[Exercise] In the data below, find the line that contains "Within ML-estimated r2SCAN+rVV10, NbP(103)" and the line that contains "NaMgF₃(001) with a". Copy both, plus every line between them, exactly.

[Stored data entries]
Surrogate-model predictions

Crystal, Theory, Remark, Result
Fm-3m SrO(100) on R-3m NaInSe2(10-14), ML-r²SCAN+rVV10, -, work of separation (WoS) 0.49 J m-2
P63/mmc Ta2AlC(0001) on C2/c SrAl4O7(100), ML-r²SCAN+rVV10, this method failed a lab check: work of separation, work of separation (WoS) 1.86 J m-2
Ag2SO4(011) grown on orthorhombic BaTiO3(010), ML-r²SCAN+rVV10, -, work of separation (WoS) 1.32 J m-2
YAg(110) grown on Ca2Ta2O7(110), ML-r²SCAN+rVV10, this method failed a lab check: work of separation, work of separation (WoS) 1.39 J m-2
Pt3Si(11-1) grown on Ni3P(101), ML-r²SCAN+rVV10, -, work of separation (WoS) 3.28 J m-2
PaN(100) grown on ScNi2(100), ML-r²SCAN+rVV10, -, work of separation (WoS) 3.37 J m-2
Be(0001) bonded to N-ended ε-TaN-type TaN(11−21), ML-r²SCAN+rVV10, "this method has passed no lab check, and failed one on pairs that react", interfacial cleavage energy 2.71 J m-2
Rh(100) grown on NbIr3(110), ML-r²SCAN+rVV10, -, work of separation (WoS) 5.65 J m-2
Sm(0001) grown on WTe2(001), ML-r²SCAN+rVV10, -, work of separation (WoS) 1.75 J m-2
P63mc ZnO(0001)B on Pmn21 AgCd2GaS4(110), ML-r²SCAN+rVV10, -, work of separation (WoS) 1.08 J m-2
ScB2(0001) grown on FePt(001), ML-r²SCAN+rVV10, -, work of separation (WoS) 5.97 J m-2
NbP(001) grown on Nb3S4(10-10), ML-r²SCAN+rVV10, -, work of separation (WoS) 3 J m-2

Estimates for ideal, clean interfaces

LaMg(111) [Pm-3m]/CuAl₂(211) [I4/mcm] interface by estimated r2SCAN+rVV10 -> work of separation 2.35 J/m²
HfSi₂(010) [Cmcm]/GeS(100) [Pnma] interface by estimated r2SCAN+rVV10 (remark: this method failed a lab check: work of separation) -> work of separation 1.91 J/m²
MnAs(10-10) [P6₃/mmc]/NiS(11-20) [R3m] interface by estimated r2SCAN+rVV10 -> work of separation 1.28 J/m²
LiPb(11-20) [R-3m]/Ba₂ZnN₂(001) [I4/mmm] interface by estimated r2SCAN+rVV10 (remark: this method failed a lab check: work of separation) -> work of separation 0.68 J/m²
Pm-3m LaPd3(111) on Fm-3m CeO2(111) by estimated r2SCAN+rVV10 (remark: this method failed a lab check: work of separation) -> work of separation 1.31 J/m²
P41212 Ti5Si4(001) on Pm-3m HoRh(110) by estimated r2SCAN+rVV10 -> work of separation 3.02 J/m²
Ni₃Sn₄(001) [C2/m]/Zn₂SnO₄(101) [Imma] [spinel (111)] interface by estimated r2SCAN+rVV10 (remark: this method failed a lab check: work of separation) -> work of separation 1.26 J/m²
Pt(100) [Fm-3m]/Te₂SO₇(010) [Pmn2₁] interface by estimated r2SCAN+rVV10 (remark: this method failed a lab check: work of separation) -> work of separation 0.32 J/m²
TiAl(101) [P4/mmm]/Ni₂B(101) [I4/mcm] interface by estimated r2SCAN+rVV10 -> work of separation 4.51 J/m²
Im-3m Cs(100) on Ia-3 Mg3P2(100) by estimated r2SCAN+rVV10 (remark: this method failed a lab check: work of separation) -> work of separation 0.94 J/m²
Pnma LaInO3(100) on Pnnm RuSb2(010) by estimated r2SCAN+rVV10 -> work of separation 1.01 J/m²
Zr₂Ni(101) [I4/mcm]/YbHg(100) [Pm-3m] interface by estimated r2SCAN+rVV10 -> work of separation 2.61 J/m²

Surrogate-model predictions

| Crystal | Space group | System | Theory | Remark | Result |
|---|---|---|---|---|---|
| wurtzite ZnO | P63mc | Ga on Zn's site next to Te on O's site | surrogate HSE06 | - | association energy (positive = bound) for neutral pair from neutral constituents 0.05 eV |
| diamond-cubic germanium | #227 | chlorine–hydrogen defect pair (Cl_{i}–H_{i}) | ML-estimated HSE06 | - | association energy (positive = bound) for neutral pair from neutral constituents 1.8 eV |
| hexagonal gallium mononitride | - | calcium–chlorine defect pair (Ca_{Ga}–Cl_{i}) | estimated HSE06 | - | association energy (positive = bound) for neutral pair from neutral constituents 2.92 eV |
| wurtzite aluminium nitride | #186 | strontium–zirconium defect pair (Sr_{Al}–Zr_{Al}) | ML-HSE06 | shallow levels aren't counted | E(-/2-) - E_VBM 5.6 eV |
Surrogate-model predictions

Q: What does ML-predicted r²SCAN+rVV10 give for a ZrB2(0001) [P6/mmm]/Ti2C(111) [Fd-3m] stack?
A: The interface separation energy is 9.1 J/m2.

Q: What does ML-predicted r²SCAN+rVV10 give for an Au(100) [Fm-3m]/MgGeO3(110) [C2/c] stack (remark: this method failed a lab check: work of separation)?
A: The interface separation energy is 0.7 J/m2.

Task: estimate the ML-predicted r²SCAN+rVV10 result for an AgGaTe2(101) [I-42d]/Ar(111) [Fm-3m] stack.
Answer: interface separation energy 0.1 J/m2

Q: What does ML-predicted r²SCAN+rVV10 give for R-3m PtCoO2(01-12) on P63/mmc BaAgSb(0001) (remark: this method failed a lab check: work of separation)?
A: The interface separation energy is 0.8 J/m2.

Q: What does ML-predicted r²SCAN+rVV10 give for I4/mmm TaNi2(001) on I4/mmm Y2BiO2(101)?
A: The interface separation energy is 2 J/m2.

Task: estimate the ML-predicted r²SCAN+rVV10 result for a ZrO2(001) [P4_2/nmc]/SrSiO3(11-1) [C2/c] stack.
Answer: interface separation energy 1 J/m2

Task: estimate the ML-predicted r²SCAN+rVV10 result for an Al(100) [Fm-3m]/Ta2Si(112) [I4/mcm] stack.
Answer: interface separation energy 3.3 J/m2

Q: What does ML-predicted r²SCAN+rVV10 give for a Na2PtO2(001) [Immm]/ScVO4(100) [I4_1/amd] stack?
A: The interface separation energy is 0.7 J/m2.

Task: estimate the ML-predicted r²SCAN+rVV10 result for a Nb3Ge(111) [Pm-3n]/CdSe(10-10) [P6_3mc] stack (remark: this method failed a lab check: work of separation).
Answer: interface separation energy 1.7 J/m2

Q: What does ML-predicted r²SCAN+rVV10 give for a Be(0001) [P6_3/mmc]/BaZnF4(110) [Cmc2_1] stack (remark: this method failed a lab check: work of separation)?
A: The interface separation energy is 0.8 J/m2.

Q: What does ML-predicted r²SCAN+rVV10 give for a SmSF(001) [P4/nmm]/ZnSnP2(100) [I-42d] stack?
A: The interface separation energy is 0.6 J/m2.

Q: What does ML-predicted r²SCAN+rVV10 give for Pm-3n W(111) on Pmmn Ag3Sn(100)?
A: The interface separation energy is 3.3 J/m2.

Calculated results with some random noise added

* m-hafnia, complex formed by Ca substituting for Hf and N substituting for O: approximate HSE06 (remark: the host may rearrange around N_O(+3)) binding energy (positive if they attract) (Ca_Hf(-2) + N_O(+3) → Ca_Hf–N_O(+1)) 2.04 eV
* garnet YAG, Ni interstitial migration, +2 charge state, unpaired electrons: 2: approximate HSE06 migration barrier (in all three dimensions) 0.9 eV
* rutile tin dioxide, complex formed by Ga substituting for Sn and a missing O atom: approximate HSE06 binding energy (positive if they attract) (Fermi level at mid-gap) 1.67 eV
* ordered zinc-blende SiGe, Cu interstitial migration, +1 charge state: approximate r2SCAN (remark: The lowest form's or the saddle's largest moves, in the smaller cell and then in HSE06, add up to over 0.8 Å, so HSE06's value is less sure) migration barrier (in all three dimensions) 0.43 eV
* aluminum nitride, complex formed by Si substituting for Al and Ti substituting for Al: approximate HSE06 binding energy (positive if they attract) (Si_Al(+1) + Ti_Al(-1) → Si_Al–Ti_Al(0)) 0.37 eV
* gallium nitride, complex formed by interstitial F and interstitial F: approximate HSE06 (remark: F_i can rearrange into a lower defect) binding energy (positive if they attract) (F_i(-1) + F_i(0) → F_i–F_i(-1)) 1.23 eV
* bixbyite In2O3 in Ia-3, C on O's site next to Hf on In's site: approximate HSE06 (remark: the host may rearrange around C_O–Hf_In(+5); C_O–Hf_In(+5) may not be converged; C_O–Hf_In(+2) has rearranged away from the named sites) transition level above valence band (+5/+2) 2.29 eV
* cadmium telluride, complex formed by a missing Cd atom and interstitial H: approximate HSE06 binding energy (positive if they attract) (Fermi level at the conduction band's bottom) 1.24 eV
* ZrO2 in P42/nmc, Cu migration by the interstitial mechanism, tetragonal, charge +1: approximate r2SCAN (remark: r2SCAN's barrier changed by -1.79 eV from the smaller supercell to the larger, so it may not be converged in the cell's size; With this defect the whole of the smaller supercell can distort from the tetragonal structure, and fall in r2SCAN by 0.7 eV; The lowest form's or the saddle's largest moves, in the smaller cell and then in HSE06, add up to over 0.8 Å, so HSE06's value is less sure) migration barrier (in all three dimensions) 1.72 eV
* α-aluminum oxide, complex formed by Ge substituting for Al and Ge substituting for Al: approximate HSE06 binding energy (positive if they attract) (Fermi level at mid-gap) -0.35 eV
* magnesium oxide, complex formed by F substituting for O and N substituting for O: approximate HSE06 transition level below conduction band (+1/0) 4.52 eV
* hcp cobalt, diffusion of the W_Co-v_Co complex: approximate r2SCAN migration barrier (in all three dimensions) 0.55 eV
* C-type yttria, complex formed by Si substituting for Y and a missing Y atom: approximate HSE06 (remark: Si_Y–v_Y(+2) can rearrange into a lower defect; the host may rearrange around Si_Y–v_Y(+2); a lower state of Si_Y–v_Y(+2) may be missing; the host may rearrange around v_Y(+1)) binding energy (positive if they attract) (Si_Y(+1) + v_Y(+1) → Si_Y–v_Y(+2)) 1.22 eV
* 4H-silicon carbide, S interstitial migration, neutral: approximate r2SCAN migration barrier (within the (0 0 1) plane) 1.26 eV
* alpha-quartz silica, complex formed by Zr substituting for Si and a missing O atom: approximate HSE06 binding energy (positive if they attract) (Zr_Si(-1) + v_O(0) → Zr_Si–v_O(-1)) 0.88 eV
* HZO in Pc, complex formed by Ta substituting for Hf and interstitial H, atomically ordered alloy: approximate HSE06 transition level above valence band (0/-1) 4.94 eV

Machine-learning estimates, not calculations

Q: What does estimated r2SCAN+rVV10 give for Ag(100) (Fm-3m) on ScPt$_{3}$(111) (Pm-3m)?
A: The work of separation W$_{sep}$ is 2.77 J/m^2.

Q: What does estimated r2SCAN+rVV10 give for Ni$_{3}$B(010) (Pnma) on ZrRh$_{3}$(110) (Pm-3m)?
A: The work of separation W$_{sep}$ is 4.35 J/m^2.

Task: estimate the estimated r2SCAN+rVV10 result for TaN(10-10) (P-6m2) on Ar(100) (Fm-3m) (remark: this method failed a lab check: work of separation).
Answer: work of separation W$_{sep}$ 0.19 J/m^2

Q: What does estimated r2SCAN+rVV10 give for ScGe$_{2}$(010) (Cmcm) on Ti$_{2}$AlC(0001) (P6$_{3}$/mmc)?
A: The work of separation W$_{sep}$ is 4.77 J/m^2.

Machine-learning estimates, not calculations

We ran ML-estimated r2SCAN on the +3 state of Re interstitial in MgO (Fm-3m) (rock-salt) and found that its activation energy for migration is 1.85 eV.

We ran ML-predicted r2SCAN on substitutional Mg on the C sublattice diffusing with a C vacancy in TiC (rock-salt) and found that its kinetic barrier to long-range diffusion is 4.72 eV.

We ran surrogate r2SCAN on Se atom at an interstitial site with charge -2 in wurtzite ZnO and found that its kinetic barrier to long-range diffusion is 1.18 eV.

When Re on interstitial sites in charge state +3 in ZnTe (F-43m) (zinc-blende) is calculated with estimated HSE06, the long-range migration barrier is 1.48 eV.

When interstitial vanadium diffusion in zinc-blende gallium arsenide (q=+1) is calculated with ML-r2SCAN, the migration barrier is 0.9 eV.

We ran ML-estimated HSE06 on mobile interstitial In [+3] in zinc-blende CdTe and found that its migration barrier is 1.03 eV.

When the vanadium–vacancy pair moving on the N sublattice in rock-salt ZrN (Fm-3m) is calculated with surrogate r²SCAN, the migration barrier is 3.7 eV.

We ran ML-estimated r2SCAN on K migration by the interstitial mechanism in SnO2 (P42/mnm) (rutile, charge +1) and found that its rate-limiting migration barrier is 0.5 eV.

Machine-learning estimates, not calculations

Within ML-estimated r2SCAN+rVV10, Co2MnSi(110) grown on GaAs(110) (remark: this method failed a lab check: work of separation) is found to have a work of separation of 2.21 J/m².

Within ML-estimated r2SCAN+rVV10, PdGa(110) grown on BaTiF6(10-10) (remark: this method failed a lab check: work of separation) is found to have a work of separation of 0.3 J/m².

Within ML-estimated r2SCAN+rVV10, Ag(100) grown on hexagonal NbN(10-10) is found to have a work of separation of 1.82 J/m².

Within ML-estimated r2SCAN+rVV10, NbP(103) grown on TiIr3(100) is found to have a work of separation of 4.47 J/m².

Ba4Sb2O(001) grown on Cs2PtCl6(111) was studied in ML-estimated r2SCAN+rVV10, where its work of separation equals 0.53 J/m².

Within ML-estimated r2SCAN+rVV10, Mo2N(001) grown on RbYS2(0001) (remark: this method failed a lab check: work of separation) is found to have a work of separation of 0.27 J/m².

Hf5Si3(10-10) grown on K(100) was studied in ML-estimated r2SCAN+rVV10, where its work of separation equals 0.91 J/m².

tetragonal MoO2(101) grown on ScCl3(0001) was studied in ML-estimated r2SCAN+rVV10 (remark: this method failed a lab check: work of separation), where its work of separation equals 0.36 J/m².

Estimated by a model fitted to DFT

crystal; functional; remark; work of separation [J/m²]
Fm-3m Co(100) on P-3m1 Ta2C(01-11); estimated r2SCAN+rVV10; -; 4.4
Pm-3m PrB6(111) on Cmcm CrB(010); estimated r2SCAN+rVV10; -; 3.41
PtSn₂(110) with a Cr(100) overlayer; estimated r2SCAN+rVV10; -; 2.43
NaMgF₃(001) with a SrMnO₃(110) overlayer; estimated r2SCAN+rVV10; -; 1.67
ZrPtGe(100) with a Zr₃Te(110) overlayer; estimated r2SCAN+rVV10; -; 4.05
Fm-3m Pd(110) on Pnma Pd3B(001); estimated r2SCAN+rVV10; -; 3.15
SrSn₂As₂(0001) with a Na(110) overlayer; estimated r2SCAN+rVV10; -; 0.59
Im-3m Li(110) on P4/nmm BiOBr(001); estimated r2SCAN+rVV10; this method failed a lab check: work of separation; 0.78
cubic La(111) with a Ta₃B₂(100) overlayer; estimated r2SCAN+rVV10; -; 3.18
P4/mmm TiAl(001) on I41/a SrWO4(001); estimated r2SCAN+rVV10; this method failed a lab check: work of separation; 1.94
I4/mcm Fe2B(101) on I4/mmm Sr4P2O(110); estimated r2SCAN+rVV10; this method failed a lab check: work of separation; 1.08
Cr₃Si(100) with a TiAl(110) overlayer; estimated r2SCAN+rVV10; -; 3.77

Surrogate-model predictions

{"compound": "I4/mcm TlInSe2(100) on P63/mmc InSe(0001)", "method": "surrogate r2SCAN+rVV10", "work of separation [J/m²]": 0.2}
{"compound": "YAg(100)/Ta2C(01-11) interface", "method": "surrogate r2SCAN+rVV10", "work of separation [J/m²]": 2.9}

Calculated results with some random noise added

| Formula | Space group | Case | Functional | Remark | Result |
|---|---|---|---|---|---|
| wurtzite GaN | P63mc | complex of C replacing a N atom and interstitial F | approximate HSE06 | C_N–F_i can rearrange into a lower defect | 0/-2 thermodynamic level (from VBM) 2 eV |
| HfO2 | - | Fe interstitial carrying total charge 0, monoclinic, unpaired electrons: 2 | approximate r2SCAN | - | diffusion barrier (within the (1 0 0) plane) 2.3 eV |
| silicon | - | complex of S at a site normally held by Si and one Ni atom in an interstitial position at nearest-neighbour separation | approximate HSE06 | S_Si–Ni_i(-1) has rearranged away from the named sites; S_Si–Ni_i(-2) has rearranged away from the named sites; at or just beyond a band edge in HSE06 | transition level for -1/-2 relative to the VBM 1.45 eV |
| α-Al2O3 | - | Hf occupying one Al site immediately neighbouring the Ge_Al substitutional defect | approximate HSE06 | - | transition level above valence band (+2/0) 4.47 eV |
| 4H-SiC | - | nearest-neighbor pair of a F_C substitution and a C atom occupying a Si site | approximate HSE06 | - | association energy for C_Si(0) + F_C(+2) → C_Si–F_C(+2) 2.07 eV |
| α-quartz SiO2 | - | Ga_Si-Zr_Si pair | approximate HSE06 | - | binding energy of the complex formed via Ga_Si(-1) + Zr_Si(0) → Ga_Si–Zr_Si(-1) -0.27 eV |
| zinc-blende GaAs | F-43m | single Mg atom replacing Ga in the first coordination shell of a vacancy on the As sublattice | approximate HSE06 | - | location of ε(-1/-2) above the valence band edge 1.24 eV |
| HfZrO4 | Pc | one La atom in place of a host Hf atom next to substitutional F on the O site, an ordered alloy | approximate HSE06 | - | 0/-1 charge-state transition energy above the VBM 5.39 eV |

Please note that all values here are machine-learned estimates of the indicated method's results, not actual calculations or measurements. Some random noise has been added.

This section concerns the Sn_Si–Be_Ge pair in zinc-blende GeSi (chemically ordered alloy), whose binding energy of the complex (neutral pair from neutral constituents, > 0 is attractive) in surrogate HSE06 hybrid DFT is 0.3 eV.
Question: For the H–Sc complex (Hᵢ–Sc_Si) in diamond cubic Si (#227), what is the binding energy (neutral defects, energy cost of separating the pair) in surrogate HSE06 hybrid DFT? Answer: about 2.2 eV.
Surrogate r²SCAN+rVV10 puts the work of adhesion (energy per area to part the interface into relaxed surfaces, leaving the impurity where the energy is lower) for Rh(111) on olivine-structured BeAl2O4(100) with chlorine impurities at 8.3e14 cm⁻² between them (remark: this method failed a lab check: a work of adhesion's change between two substrates) at 1.1 J/m^2.
Surrogate HSE06 hybrid DFT puts the complex binding energy for neutral defects (positive if bound) for substitutional Bi adjacent to substitutional Sb in diamond cubic silicon at about 0.0 eV.
Going by surrogate HSE06 hybrid DFT, the Eb (positive = bound) for neutral pair from neutral constituents for the Cl(i)–Si(Ge) center in α-germanium should be about 0.02 eV.
If you need the interstitial-to-cluster binding energy for an interstitial tungsten atom trapped by a vacancy decorated with three Mg on adjacent substitutional sites in diamond-cubic Ge (Fd-3m) (remark: all defects neutral), surrogate HSE06 hybrid DFT gives 2.2 eV.
With the surrogate r2SCAN meta-GGA functional, the segregation energy per atom (most stable interface position minus a position inside the semiconductor) for the Li_i defect placed at the Ru (hcp)-on-Ge(110) interface (remark: an idealized interface) works out to -0.9 eV.
For a vacant site bordered by one P and two In in substitutional positions in diamond-cubic germanium (No. 227) (remark: all defects neutral), the cumulative binding energy expected from surrogate HSE06 hybrid DFT is 3.6 eV.
With the surrogate r2SCAN meta-GGA functional, the bulk-to-interface transfer energy (dopant energy at the best interface site minus that in the semiconductor) for the Re (hcp)/Si(110) interface with sulfur at an interstitial site (remark: an idealized interface) works out to -2.1 eV.
The binding energy (positive if they attract) (between neutral defects) that surrogate HSE06 hybrid DFT assigns to Se on O's site next to W on Sn's site in rutile SnO2 (P42/mnm) is 0.37 eV.
Our surrogate HSE06 hybrid DFT estimate of the binding energy (positive if they attract) (between neutral defects) for sulfur on a lattice site next to bismuth on a lattice site (S_{Si}–Bi_{Si}) in diamond cubic silicon is about 1.13 eV.
The surrogate r2SCAN meta-GGA minimum segregation energy (interface minus semiconductor interior, at the most favourable site) for phosphorus at a site normally held by Ge placed at the In (body-centred tetragonal)-on-Ge(111) interface (remark: an idealized interface) is -0.6 eV.

Surrogate-model predictions

Cr(110) on TiAl-ended Ti3AlC(111) (antiperovskite structure) by ML-predicted r2SCAN+rVV10 (remark: this method has passed no lab check, and failed one on pairs that react) → W_sep 4.42 J/m²
LaCu₂(0001) [P6/mmm] grown on CoSi₂(111) [Fm-3m] by ML-predicted r2SCAN+rVV10 → W_sep 2.98 J/m²
I4/mmm TiAl3(101) on I4/mcm Hf2Si(211) by ML-predicted r2SCAN+rVV10 → W_sep 3.37 J/m²
Ca(001) on Mo-ended Mo3Si(110) (A15 structure) by ML-predicted r2SCAN+rVV10 (remark: this method has passed no lab check, and failed one on pairs that react) → W_sep 2.32 J/m²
Surrogate-model predictions

According to estimated r2SCAN+rVV10, cubic tantalum(100) covered by cubic niobium monoxide (100) has a work of separation of 4.02 J/m².
According to estimated r2SCAN+rVV10, cubic dititanium carbide (100) covered by cubic neodymium antimonide (100) has a work of separation of 1.82 J/m².
According to estimated r2SCAN+rVV10, cubic strontium fluoride (111) covered by orthorhombic Ba2ZnBi2(110) has a work of separation of 0.25 J/m².
At the estimated r2SCAN+rVV10 level, orthorhombic nickel monoboride (111) covered by tetragonal zirconium trialuminide (001) shows a work of separation of 3.05 J/m².
According to estimated r2SCAN+rVV10, Cd(0001) on Al2SiO5(001) (andalusite structure) (remark: this method failed a lab check: a work of adhesion's change between two substrates) has a work of separation of 0.52 J/m².
According to estimated r2SCAN+rVV10, orthorhombic molybdenum digermanide (101) covered by monoclinic Cu6Sn5(001) has a work of separation of 2.37 J/m².
At the estimated r2SCAN+rVV10 level, P63/mmc C(0001) on I41/amd Mg2NF(001) (remark: this method failed a lab check: work of separation) shows a work of separation of 0.42 J/m².
According to estimated r2SCAN+rVV10, cubic niobium(100) covered by tetragonal tin(101) has a work of separation of 3.27 J/m².
According to estimated r2SCAN+rVV10, cubic magnesium silicide (110) covered by orthorhombic copper diselenide (101) (remark: this method failed a lab check: work of separation) has a work of separation of 1.35 J/m².
At the estimated r2SCAN+rVV10 level, Pm-3m HfIr3(110) on P2/c GdTaO4(001) (remark: this method failed a lab check: work of separation) shows a work of separation of 2.04 J/m².
According to estimated r2SCAN+rVV10, tetragonal titanium trialuminide (112) covered by cubic LuIr2(110) has a work of separation of 4.36 J/m².
At the estimated r2SCAN+rVV10 level, P4/nmm BiOI(001) on I4/mmm Sr3Ti2O7(001) shows a work of separation of 0.31 J/m².
According to estimated r2SCAN+rVV10, P4/nmm Ta2Se(001) on Fm-3m Yb(110) has a work of separation of 1.06 J/m².
At the estimated r2SCAN+rVV10 level, trigonal lanthanum oxide (0001) covered by tetragonal PaAs2(001) (remark: this method failed a lab check: work of separation) shows a work of separation of 1.45 J/m².
At the estimated r2SCAN+rVV10 level, hexagonal molybdenum disulfide (0001) covered by hexagonal SrPd5(0001) (remark: this method failed a lab check: work of separation) shows a work of separation of 1.59 J/m².
According to estimated r2SCAN+rVV10, orthorhombic vanadium monoboride (010) covered by hexagonal molybdenum phosphide (10-10) has a work of separation of 4.26 J/m².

These notes report only estimates from a machine-learned model of what the named methods would give, not calculations or measurements. Some random noise has been added.

For the dopant-decorated vacancy Ga2V in germanium with Pd at an interstitial site attached, the ML-estimated HSE06 incremental binding energy (separate cluster and interstitial minus the combined complex, all neutral) is 3.0 eV.
Next is zircon-type ScPO4(100) covered first with a sheet density of 7.9e14 C atoms per cm² and then with In(101) (remark: not checked against measurements), where ML-estimated r2SCAN puts the impurity-modified work of separation at about 0.1 J/m².
Using ML-estimated HSE06, we find that the pair stabilization energy (energy saved by combining two neutral defects into a neutral complex) for substitutional Mg on the Si site directly beside Na at an interstitial site in Si (Fd-3m) is 1.6 eV.
We consider one Mo atom in place of a host Ge atom in the first coordination shell of an interstitial Ti atom in Ge (Fd-3m), for which the ML-estimated HSE06 neutral binding energy (referenced to the two isolated neutral defects, positive if pairing is favoured) is 2.2 eV.
Modelling the V (bcc)/Si(110) interface with As on the Si sublattice (remark: an idealized interface) with ML-estimated r2SCAN, one finds that the interface segregation energy is -0.7 eV.
ML-estimated HSE06 | Na substituting for Sc in the first coordination shell of the Mn_Sc substitutional defect in bixbyite Sc2O3 | pair stabilization energy (energy saved by combining two neutral defects into a neutral complex) | 1.51 eV
ML-estimated HSE06 | the Ta_i defect directly beside one Pt atom in an interstitial position in In2O3 (Ia-3) | neutral-pair binding energy (positive when the pair is more stable than its separate neutral parts) | 2.3 eV
Note that the ML-estimated HSE06 association energy (energy released on pairing, with all species neutral) for the nearest-neighbour configuration of substitutional N and an extra Pt atom between lattice sites in Si (Fd-3m) is about 1.8 eV.
Here the binding energy (separated minus paired, all defects neutral) for a single C interstitial as a nearest neighbour of the Al_Ga substitutional defect in GaP (F-43m) is given by ML-estimated HSE06 as 0.38 eV.
With exchange and correlation described by ML-estimated HSE06, the pair dissociation energy (energy needed to split the neutral pair into isolated neutral defects) for the As-on-O substitution paired with substitutional H on the O site at nearest-neighbour distance in GeO2 (P42/mnm) is about 0.45 eV.
For a system consisting of a vacancy decorated with one P and two C on adjacent substitutional sites in germanium (remark: all defects neutral), the ML-estimated HSE06 total cluster binding energy is 2.1 eV.
In the ML-estimated HSE06 description of a single P atom replacing Al paired with Cd substituting for La at nearest-neighbour distance in rhombohedral LaAlO3, the neutral-pair binding energy (positive when the pair is more stable than its separate neutral parts) is 4.5 eV.
Here the solute segregation energy (energy with the dopant at its preferred interface site less that with it in the semiconductor) for the vanadium interstitial at an interface site in the ZrSi2/Si(110) stack (remark: an idealized interface) is given by ML-estimated r2SCAN as -2.2 eV.

Surrogate-model predictions

When the CrO<sub>2</sub> (100)/InTe (111) interface is calculated with surrogate r2SCAN+rVV10, the work of separation is 1.1 J/m².

When the Rh<sub>2</sub>S<sub>3</sub> (010)/AlSb (110) interface is calculated with surrogate r2SCAN+rVV10, the work of separation is 1.7 J/m².

When the LaN (100)/Sr<sub>3</sub>Ti<sub>2</sub>O<sub>7</sub> (001) interface is calculated with surrogate r2SCAN+rVV10, the work of separation is 1.8 J/m².

We ran surrogate r2SCAN+rVV10 on Li<sub>2</sub>SiO<sub>3</sub> (100) (lithium metasilicate structure) with a Zr (0001) overlayer (remark: this method failed a lab check: a work of adhesion's change between two substrates) and found that its work of separation is 1.1 J/m².

When C2/c Ta6S(100) on P63/mmc NiAs(10-10) is calculated with surrogate r2SCAN+rVV10, the work of separation is 2.9 J/m².

When P63/mmc Ta2AlC(0001) on Fm-3m TiC(100) is calculated with surrogate r2SCAN+rVV10, the work of separation is 4.4 J/m².

We ran surrogate r2SCAN+rVV10 on Pmc21 ScAlN2(010) [wurtzite (10-10)] on R-3c AlF3(01-12) and found that its work of separation is 1.1 J/m².

We ran surrogate r2SCAN+rVV10 on the LiF (100)/SrSe (100) interface and found that its work of separation is 0.3 J/m².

[Answer section]
Within ML-estimated r2SCAN+rVV10, NbP(103) grown on TiIr3(100) is found to have a work of separation of 4.47 J/m².

Ba4Sb2O(001) grown on Cs2PtCl6(111) was studied in ML-estimated r2SCAN+rVV10, where its work of separation equals 0.53 J/m².

Within ML-estimated r2SCAN+rVV10, Mo2N(001) grown on RbYS2(0001) (remark: this method failed a lab check: work of separation) is found to have a work of separation of 0.27 J/m².

Hf5Si3(10-10) grown on K(100) was studied in ML-estimated r2SCAN+rVV10, where its work of separation equals 0.91 J/m².

tetragonal MoO2(101) grown on ScCl3(0001) was studied in ML-estimated r2SCAN+rVV10 (remark: this method failed a lab check: work of separation), where its work of separation equals 0.36 J/m².

Estimated by a model fitted to DFT

crystal; functional; remark; work of separation [J/m²]
Fm-3m Co(100) on P-3m1 Ta2C(01-11); estimated r2SCAN+rVV10; -; 4.4
Pm-3m PrB6(111) on Cmcm CrB(010); estimated r2SCAN+rVV10; -; 3.41
PtSn₂(110) with a Cr(100) overlayer; estimated r2SCAN+rVV10; -; 2.43
NaMgF₃(001) with a SrMnO₃(110) overlayer; estimated r2SCAN+rVV10; -; 1.67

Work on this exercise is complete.